**What you need to do:** Among the entries below, only the lines starting at the one with "O -5.272 6.931 16.459" and ending at the one with "Hf -0.753 6.185 17.819", both included, are to be printed exactly.

**Provided data:**
=====

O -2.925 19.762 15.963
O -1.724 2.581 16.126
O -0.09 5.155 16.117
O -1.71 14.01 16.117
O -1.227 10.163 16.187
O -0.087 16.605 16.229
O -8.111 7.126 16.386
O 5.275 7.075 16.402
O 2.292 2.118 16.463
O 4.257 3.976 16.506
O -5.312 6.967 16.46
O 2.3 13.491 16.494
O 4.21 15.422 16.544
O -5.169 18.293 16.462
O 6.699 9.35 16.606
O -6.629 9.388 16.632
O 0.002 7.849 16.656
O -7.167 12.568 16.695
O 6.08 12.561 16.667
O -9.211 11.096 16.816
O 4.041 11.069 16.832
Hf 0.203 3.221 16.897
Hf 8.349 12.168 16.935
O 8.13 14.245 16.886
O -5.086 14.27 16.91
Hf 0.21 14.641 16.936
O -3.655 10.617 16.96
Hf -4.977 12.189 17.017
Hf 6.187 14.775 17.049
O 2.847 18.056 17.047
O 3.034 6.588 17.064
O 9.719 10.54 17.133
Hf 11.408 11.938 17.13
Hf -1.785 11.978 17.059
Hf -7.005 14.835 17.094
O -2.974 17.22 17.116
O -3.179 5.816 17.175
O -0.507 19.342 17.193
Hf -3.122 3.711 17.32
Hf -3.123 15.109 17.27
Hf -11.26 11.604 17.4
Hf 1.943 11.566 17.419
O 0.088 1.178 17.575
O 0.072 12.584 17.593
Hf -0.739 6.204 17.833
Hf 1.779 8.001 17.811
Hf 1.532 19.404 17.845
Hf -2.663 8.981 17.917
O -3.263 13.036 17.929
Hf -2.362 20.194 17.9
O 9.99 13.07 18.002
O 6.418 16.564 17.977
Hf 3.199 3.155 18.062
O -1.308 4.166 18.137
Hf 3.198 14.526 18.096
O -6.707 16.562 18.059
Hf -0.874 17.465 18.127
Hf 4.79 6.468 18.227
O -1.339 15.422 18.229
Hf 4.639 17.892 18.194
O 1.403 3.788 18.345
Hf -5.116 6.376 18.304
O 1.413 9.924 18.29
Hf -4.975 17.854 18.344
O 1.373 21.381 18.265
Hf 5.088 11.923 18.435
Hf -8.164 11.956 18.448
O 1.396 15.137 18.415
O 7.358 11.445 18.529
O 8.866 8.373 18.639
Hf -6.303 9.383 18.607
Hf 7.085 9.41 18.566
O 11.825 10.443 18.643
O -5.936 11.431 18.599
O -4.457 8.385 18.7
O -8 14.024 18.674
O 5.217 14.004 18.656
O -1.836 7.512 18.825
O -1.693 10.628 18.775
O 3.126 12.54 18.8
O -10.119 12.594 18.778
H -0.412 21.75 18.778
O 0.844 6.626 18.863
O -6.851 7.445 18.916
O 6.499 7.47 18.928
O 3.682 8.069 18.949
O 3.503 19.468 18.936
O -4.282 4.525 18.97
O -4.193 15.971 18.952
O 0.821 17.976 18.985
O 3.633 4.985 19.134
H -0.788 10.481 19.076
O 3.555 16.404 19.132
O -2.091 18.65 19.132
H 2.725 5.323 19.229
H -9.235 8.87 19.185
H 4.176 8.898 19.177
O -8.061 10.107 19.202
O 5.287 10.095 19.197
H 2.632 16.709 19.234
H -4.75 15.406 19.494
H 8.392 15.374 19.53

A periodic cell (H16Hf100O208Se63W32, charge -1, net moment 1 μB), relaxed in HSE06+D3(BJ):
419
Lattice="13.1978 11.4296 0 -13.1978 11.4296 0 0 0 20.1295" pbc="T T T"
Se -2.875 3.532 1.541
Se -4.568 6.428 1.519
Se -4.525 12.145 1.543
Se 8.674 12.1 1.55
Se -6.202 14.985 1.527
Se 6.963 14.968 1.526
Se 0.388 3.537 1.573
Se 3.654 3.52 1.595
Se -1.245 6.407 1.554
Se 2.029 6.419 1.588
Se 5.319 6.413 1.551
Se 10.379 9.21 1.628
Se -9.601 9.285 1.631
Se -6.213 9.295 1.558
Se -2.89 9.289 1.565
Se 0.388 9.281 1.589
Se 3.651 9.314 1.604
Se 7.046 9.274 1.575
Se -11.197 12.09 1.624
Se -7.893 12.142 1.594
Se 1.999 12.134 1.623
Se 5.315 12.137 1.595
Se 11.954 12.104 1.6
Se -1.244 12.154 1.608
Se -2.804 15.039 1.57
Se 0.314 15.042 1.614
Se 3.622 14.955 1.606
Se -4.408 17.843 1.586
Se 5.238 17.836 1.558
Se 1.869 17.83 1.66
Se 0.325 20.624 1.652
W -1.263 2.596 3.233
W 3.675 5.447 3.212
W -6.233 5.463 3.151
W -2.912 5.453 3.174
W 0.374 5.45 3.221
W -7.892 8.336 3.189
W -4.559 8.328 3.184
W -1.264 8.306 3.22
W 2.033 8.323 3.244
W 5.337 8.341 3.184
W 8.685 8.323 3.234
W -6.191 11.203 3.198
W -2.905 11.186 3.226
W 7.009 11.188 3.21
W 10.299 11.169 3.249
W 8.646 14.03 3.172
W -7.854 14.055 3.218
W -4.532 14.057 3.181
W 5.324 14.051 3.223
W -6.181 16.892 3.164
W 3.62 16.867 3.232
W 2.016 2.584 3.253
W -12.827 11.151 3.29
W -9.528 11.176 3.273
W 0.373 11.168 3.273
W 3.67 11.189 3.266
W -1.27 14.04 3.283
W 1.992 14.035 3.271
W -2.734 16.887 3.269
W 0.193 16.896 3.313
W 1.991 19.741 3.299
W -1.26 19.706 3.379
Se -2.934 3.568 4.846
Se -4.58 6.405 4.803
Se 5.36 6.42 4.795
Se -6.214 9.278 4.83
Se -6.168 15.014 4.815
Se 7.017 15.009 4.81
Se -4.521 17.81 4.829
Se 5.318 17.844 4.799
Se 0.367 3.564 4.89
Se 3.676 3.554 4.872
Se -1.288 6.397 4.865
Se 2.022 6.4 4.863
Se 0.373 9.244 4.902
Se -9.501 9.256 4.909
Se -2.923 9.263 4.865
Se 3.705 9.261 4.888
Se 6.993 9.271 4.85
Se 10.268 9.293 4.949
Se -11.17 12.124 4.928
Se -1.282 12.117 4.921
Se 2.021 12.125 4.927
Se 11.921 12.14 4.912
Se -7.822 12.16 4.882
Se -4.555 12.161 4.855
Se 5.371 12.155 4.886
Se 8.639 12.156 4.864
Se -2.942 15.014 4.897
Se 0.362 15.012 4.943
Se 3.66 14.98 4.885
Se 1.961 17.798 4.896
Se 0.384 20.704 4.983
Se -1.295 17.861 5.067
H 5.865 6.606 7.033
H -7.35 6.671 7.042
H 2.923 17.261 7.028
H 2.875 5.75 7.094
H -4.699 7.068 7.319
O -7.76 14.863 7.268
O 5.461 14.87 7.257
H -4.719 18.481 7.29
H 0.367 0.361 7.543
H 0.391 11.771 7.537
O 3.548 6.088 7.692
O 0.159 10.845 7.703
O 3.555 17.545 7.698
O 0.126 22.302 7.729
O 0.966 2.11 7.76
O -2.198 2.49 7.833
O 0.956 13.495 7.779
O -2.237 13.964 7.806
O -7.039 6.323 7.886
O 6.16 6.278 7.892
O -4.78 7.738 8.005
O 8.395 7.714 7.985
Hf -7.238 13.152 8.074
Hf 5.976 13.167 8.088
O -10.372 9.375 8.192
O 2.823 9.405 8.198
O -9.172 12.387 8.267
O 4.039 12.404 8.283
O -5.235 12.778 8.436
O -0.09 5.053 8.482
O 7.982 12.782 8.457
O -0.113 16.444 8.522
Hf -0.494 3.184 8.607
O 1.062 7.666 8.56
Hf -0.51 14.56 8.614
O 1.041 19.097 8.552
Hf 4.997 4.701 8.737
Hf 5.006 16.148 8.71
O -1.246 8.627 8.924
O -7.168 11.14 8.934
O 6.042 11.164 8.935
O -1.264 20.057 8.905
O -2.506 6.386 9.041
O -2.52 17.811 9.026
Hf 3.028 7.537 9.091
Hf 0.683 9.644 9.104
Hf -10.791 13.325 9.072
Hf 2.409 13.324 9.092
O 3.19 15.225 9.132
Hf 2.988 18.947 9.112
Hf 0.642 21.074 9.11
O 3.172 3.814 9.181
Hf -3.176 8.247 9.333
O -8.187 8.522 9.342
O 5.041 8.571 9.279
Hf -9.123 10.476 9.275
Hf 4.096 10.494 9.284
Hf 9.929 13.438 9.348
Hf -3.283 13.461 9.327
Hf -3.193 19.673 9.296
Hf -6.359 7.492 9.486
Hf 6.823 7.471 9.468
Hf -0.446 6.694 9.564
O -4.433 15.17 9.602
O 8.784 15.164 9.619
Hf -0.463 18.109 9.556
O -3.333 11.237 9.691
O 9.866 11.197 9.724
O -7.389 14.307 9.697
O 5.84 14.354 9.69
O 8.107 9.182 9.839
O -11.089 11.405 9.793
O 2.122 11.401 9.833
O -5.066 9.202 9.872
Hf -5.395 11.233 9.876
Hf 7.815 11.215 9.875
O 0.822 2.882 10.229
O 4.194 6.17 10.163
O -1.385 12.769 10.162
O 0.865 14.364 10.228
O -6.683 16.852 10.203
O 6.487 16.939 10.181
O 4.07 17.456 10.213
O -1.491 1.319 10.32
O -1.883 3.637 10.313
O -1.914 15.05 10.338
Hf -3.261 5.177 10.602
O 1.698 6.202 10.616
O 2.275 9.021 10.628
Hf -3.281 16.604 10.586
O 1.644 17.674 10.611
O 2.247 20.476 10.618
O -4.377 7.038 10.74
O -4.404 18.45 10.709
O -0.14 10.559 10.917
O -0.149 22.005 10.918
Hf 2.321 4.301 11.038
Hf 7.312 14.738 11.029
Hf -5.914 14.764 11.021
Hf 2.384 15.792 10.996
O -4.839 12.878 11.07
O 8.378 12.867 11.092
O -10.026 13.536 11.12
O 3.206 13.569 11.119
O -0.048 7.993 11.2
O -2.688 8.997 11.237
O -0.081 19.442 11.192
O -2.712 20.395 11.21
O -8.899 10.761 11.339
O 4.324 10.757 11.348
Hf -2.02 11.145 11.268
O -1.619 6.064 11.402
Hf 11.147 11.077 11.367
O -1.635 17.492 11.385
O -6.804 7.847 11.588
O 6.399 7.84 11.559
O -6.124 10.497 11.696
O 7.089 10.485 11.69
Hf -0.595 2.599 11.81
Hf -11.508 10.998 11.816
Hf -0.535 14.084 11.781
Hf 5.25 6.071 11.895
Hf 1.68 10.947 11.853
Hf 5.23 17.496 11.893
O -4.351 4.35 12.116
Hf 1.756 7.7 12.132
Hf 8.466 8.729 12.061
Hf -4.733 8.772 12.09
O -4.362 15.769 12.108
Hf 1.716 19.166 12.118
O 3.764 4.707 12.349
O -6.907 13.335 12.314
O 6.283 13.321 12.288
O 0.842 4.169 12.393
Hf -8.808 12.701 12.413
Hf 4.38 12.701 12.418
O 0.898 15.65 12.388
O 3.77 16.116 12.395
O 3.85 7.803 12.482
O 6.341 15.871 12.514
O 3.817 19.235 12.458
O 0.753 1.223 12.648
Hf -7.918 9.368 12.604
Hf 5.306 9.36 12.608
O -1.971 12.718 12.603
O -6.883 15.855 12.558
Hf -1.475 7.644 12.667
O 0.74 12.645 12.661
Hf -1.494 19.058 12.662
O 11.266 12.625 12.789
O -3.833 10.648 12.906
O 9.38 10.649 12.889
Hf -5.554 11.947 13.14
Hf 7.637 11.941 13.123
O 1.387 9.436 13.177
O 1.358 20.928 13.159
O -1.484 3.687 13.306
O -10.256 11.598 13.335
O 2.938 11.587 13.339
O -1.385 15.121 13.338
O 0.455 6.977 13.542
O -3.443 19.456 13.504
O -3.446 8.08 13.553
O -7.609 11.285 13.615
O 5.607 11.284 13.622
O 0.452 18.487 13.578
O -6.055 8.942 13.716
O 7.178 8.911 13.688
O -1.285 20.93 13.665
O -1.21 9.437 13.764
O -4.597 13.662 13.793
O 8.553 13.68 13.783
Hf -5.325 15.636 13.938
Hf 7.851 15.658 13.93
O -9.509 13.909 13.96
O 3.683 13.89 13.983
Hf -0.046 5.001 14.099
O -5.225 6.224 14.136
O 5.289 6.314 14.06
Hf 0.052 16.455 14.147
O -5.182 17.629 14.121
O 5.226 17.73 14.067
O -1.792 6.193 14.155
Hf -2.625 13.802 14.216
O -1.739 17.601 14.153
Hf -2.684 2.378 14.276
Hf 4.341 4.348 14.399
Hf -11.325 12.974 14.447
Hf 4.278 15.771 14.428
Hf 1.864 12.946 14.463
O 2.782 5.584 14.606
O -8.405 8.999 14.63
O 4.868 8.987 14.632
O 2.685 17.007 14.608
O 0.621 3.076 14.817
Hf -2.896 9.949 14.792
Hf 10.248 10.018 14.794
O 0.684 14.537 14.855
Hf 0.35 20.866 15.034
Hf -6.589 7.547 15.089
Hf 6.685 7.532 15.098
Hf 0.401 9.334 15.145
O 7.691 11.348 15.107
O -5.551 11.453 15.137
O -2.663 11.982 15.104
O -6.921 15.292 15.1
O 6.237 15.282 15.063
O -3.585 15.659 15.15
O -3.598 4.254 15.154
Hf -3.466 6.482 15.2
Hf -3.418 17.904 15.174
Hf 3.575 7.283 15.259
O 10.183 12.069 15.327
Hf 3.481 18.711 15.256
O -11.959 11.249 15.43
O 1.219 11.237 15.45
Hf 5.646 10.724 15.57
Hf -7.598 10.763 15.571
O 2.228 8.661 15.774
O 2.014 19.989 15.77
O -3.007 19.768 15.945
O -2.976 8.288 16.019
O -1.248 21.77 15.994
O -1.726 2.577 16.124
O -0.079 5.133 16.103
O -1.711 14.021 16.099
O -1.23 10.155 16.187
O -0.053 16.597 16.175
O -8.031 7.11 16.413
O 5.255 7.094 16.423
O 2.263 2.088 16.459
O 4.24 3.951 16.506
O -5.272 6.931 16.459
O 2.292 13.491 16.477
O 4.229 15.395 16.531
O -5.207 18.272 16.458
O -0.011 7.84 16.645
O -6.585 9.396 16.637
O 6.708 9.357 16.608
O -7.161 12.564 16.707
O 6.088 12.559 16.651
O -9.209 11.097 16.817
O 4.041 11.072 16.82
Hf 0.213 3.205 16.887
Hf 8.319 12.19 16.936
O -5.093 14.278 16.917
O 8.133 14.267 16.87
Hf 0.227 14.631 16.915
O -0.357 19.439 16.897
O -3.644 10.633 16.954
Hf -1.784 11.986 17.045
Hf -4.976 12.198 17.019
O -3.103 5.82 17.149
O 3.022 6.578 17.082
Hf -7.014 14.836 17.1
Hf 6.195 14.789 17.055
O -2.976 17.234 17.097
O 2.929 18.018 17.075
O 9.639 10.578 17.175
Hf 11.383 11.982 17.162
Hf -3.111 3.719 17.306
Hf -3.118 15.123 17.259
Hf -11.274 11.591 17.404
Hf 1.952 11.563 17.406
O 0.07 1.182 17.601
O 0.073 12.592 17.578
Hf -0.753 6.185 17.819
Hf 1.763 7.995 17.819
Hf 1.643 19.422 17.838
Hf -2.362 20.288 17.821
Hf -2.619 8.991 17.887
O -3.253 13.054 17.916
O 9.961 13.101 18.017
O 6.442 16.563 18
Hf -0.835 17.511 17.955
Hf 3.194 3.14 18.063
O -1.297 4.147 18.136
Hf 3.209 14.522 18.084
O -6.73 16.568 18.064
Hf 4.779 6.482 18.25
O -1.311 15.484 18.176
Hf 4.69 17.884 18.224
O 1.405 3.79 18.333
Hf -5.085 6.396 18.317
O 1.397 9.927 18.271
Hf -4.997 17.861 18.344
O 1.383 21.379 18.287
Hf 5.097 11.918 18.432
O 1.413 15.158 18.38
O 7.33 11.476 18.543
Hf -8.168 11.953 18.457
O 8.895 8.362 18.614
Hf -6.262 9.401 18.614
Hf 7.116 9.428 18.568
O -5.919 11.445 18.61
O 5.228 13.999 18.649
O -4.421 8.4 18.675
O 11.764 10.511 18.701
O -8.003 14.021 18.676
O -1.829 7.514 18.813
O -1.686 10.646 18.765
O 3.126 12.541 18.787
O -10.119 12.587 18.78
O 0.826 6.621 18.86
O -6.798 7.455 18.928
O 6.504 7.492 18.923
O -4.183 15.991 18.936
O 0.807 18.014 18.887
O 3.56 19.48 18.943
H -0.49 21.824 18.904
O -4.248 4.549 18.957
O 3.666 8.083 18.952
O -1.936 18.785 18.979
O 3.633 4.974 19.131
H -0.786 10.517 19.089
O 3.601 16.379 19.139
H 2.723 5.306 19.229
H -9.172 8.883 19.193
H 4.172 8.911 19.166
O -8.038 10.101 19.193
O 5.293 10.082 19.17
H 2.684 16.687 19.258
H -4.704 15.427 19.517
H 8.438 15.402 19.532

=====

**Exercise response:**
O -5.272 6.931 16.459
O 2.292 13.491 16.477
O 4.229 15.395 16.531
O -5.207 18.272 16.458
O -0.011 7.84 16.645
O -6.585 9.396 16.637
O 6.708 9.357 16.608
O -7.161 12.564 16.707
O 6.088 12.559 16.651
O -9.209 11.097 16.817
O 4.041 11.072 16.82
Hf 0.213 3.205 16.887
Hf 8.319 12.19 16.936
O -5.093 14.278 16.917
O 8.133 14.267 16.87
Hf 0.227 14.631 16.915
O -0.357 19.439 16.897
O -3.644 10.633 16.954
Hf -1.784 11.986 17.045
Hf -4.976 12.198 17.019
O -3.103 5.82 17.149
O 3.022 6.578 17.082
Hf -7.014 14.836 17.1
Hf 6.195 14.789 17.055
O -2.976 17.234 17.097
O 2.929 18.018 17.075
O 9.639 10.578 17.175
Hf 11.383 11.982 17.162
Hf -3.111 3.719 17.306
Hf -3.118 15.123 17.259
Hf -11.274 11.591 17.404
Hf 1.952 11.563 17.406
O 0.07 1.182 17.601
O 0.073 12.592 17.578
Hf -0.753 6.185 17.819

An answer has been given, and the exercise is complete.